# [What to do]
Look in the material below for the line holding "measurements | 9.05 |". Set it down exactly, with each later line up to and including the line holding "measurements | 7.76 |".
········
Calculated properties

| Formula | System | Theory | Remark | Thermodynamic threshold energy at 0 K [eV] |
|---|---|---|---|---|
| gas-phase dissociative electron attachment e⁻ + Mo(OMe) → Mo⁻ + OCH3 | - | ωB97M-V//ωB97X-D3(BJ) | not checked against measurements | 2.39 |
| gas-phase ion-pair formation e⁻ + IrMeCl3 → IrMeCl2⁺ + Cl⁻ + e⁻ | - | r2SCAN-D4//ωB97X-D3(BJ) | not checked against measurements; a ground state's spin is unsure | 8.04 |
| gas-phase dissociative ionization e⁻ + SiH3Me → SiH2Me⁺ + H + 2 e⁻ | - | ωB97M-V//ωB97X-D3(BJ) | not checked against measurements | 11.17 |
| gas-phase dissociative ionization e⁻ + SnF4(py) → SnF3(py)⁺ + F + 2 e⁻ | py: pyridine | r2SCAN-D4//ωB97X-D3(BJ) | not checked against measurements | 11.87 |
| gas-phase dissociative ionization e⁻ + TaCl3(OiPr) → TaCl2(OiPr) + Cl⁺ + 2 e⁻ | - | B2GP-PLYP-D3(BJ)//ωB97X-D3(BJ) | not checked against measurements | 17.22 |
| gas-phase dissociative electron attachment e⁻ + AsCl2(NHMe) → AsCl(NHMe)⁻ + Cl | - | PBE0-D3(BJ)//ωB97X-D3(BJ) | not checked against measurements | 2.03 |
| the gas-phase dissociative electron attachment e⁻ + MgCl(NCO) → MgCl⁻ + NCO | - | ωB97M-V//ωB97X-D3(BJ) | not checked against measurements | 3.13 |
| ion-pair production in the gas phase (e + RuCl₂(NH₂) → RuCl(NH₂)⁺ + Cl⁻ + e) | - | ωB97M-V//ωB97X-D3(BJ) | not checked against measurements | 8.01 |
| gas-phase formation of the bare P⁺ ion via e⁻ + P(OH) → P⁺ + OH + 2e⁻ | - | PBE0-D3(BJ)//ωB97X-D3(BJ) | not checked against measurements | 14.28 |
| gas-phase dissociative ionization e⁻ + TiCpMe3 → TiCpMe2⁺ + CH3 + 2 e⁻ | - | ωB97M-V//ωB97X-D3(BJ) | not checked against measurements | 9.05 |
| NbFCl₂⁻ formation by electron attachment to gas-phase NbFCl₃ with loss of a neutral chlorine atom | - | PBE0-D3(BJ)//ωB97X-D3(BJ) | not checked against measurements | 2.34 |
| gas-phase dissociative electron attachment e⁻ + B(O)Me → BMe + O⁻ | - | ωB97M-V//ωB97X-D3(BJ) | not checked against measurements | 7.76 |
| gas-phase dissociative electron attachment e⁻ + IrCp(CO)(NCMe) → Ir(CO)(NCMe)⁻ + Cp | NCMe: acetonitrile | B2GP-PLYP-D3(BJ)//ωB97X-D3(BJ) | not checked against measurements; a ground state's spin is unsure | 2.49 |
| gas-phase dissociative ionization e⁻ + ZnMe(CF3) → Zn(CF3) + CH3⁺ + 2 e⁻ | - | r2SCAN-D4//ωB97X-D3(BJ) | not checked against measurements | 13.08 |
| gas-phase dissociative ionization e⁻ + InH2(OMe) → InH(OMe)⁺ + H + 2 e⁻ | - | r2SCAN-D4//ωB97X-D3(BJ) | not checked against measurements | 9.89 |
| gas-phase dissociative electron attachment e⁻ + IrCp(NMe3) → Ir(NMe3) + Cp⁻ | - | PBE0-D3(BJ)//ωB97X-D3(BJ) | not checked against measurements | 1.77 |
········
# [Task output]
| gas-phase dissociative ionization e⁻ + TiCpMe3 → TiCpMe2⁺ + CH3 + 2 e⁻ | - | ωB97M-V//ωB97X-D3(BJ) | not checked against measurements | 9.05 |
| NbFCl₂⁻ formation by electron attachment to gas-phase NbFCl₃ with loss of a neutral chlorine atom | - | PBE0-D3(BJ)//ωB97X-D3(BJ) | not checked against measurements | 2.34 |
| gas-phase dissociative electron attachment e⁻ + B(O)Me → BMe + O⁻ | - | ωB97M-V//ωB97X-D3(BJ) | not checked against measurements | 7.76 |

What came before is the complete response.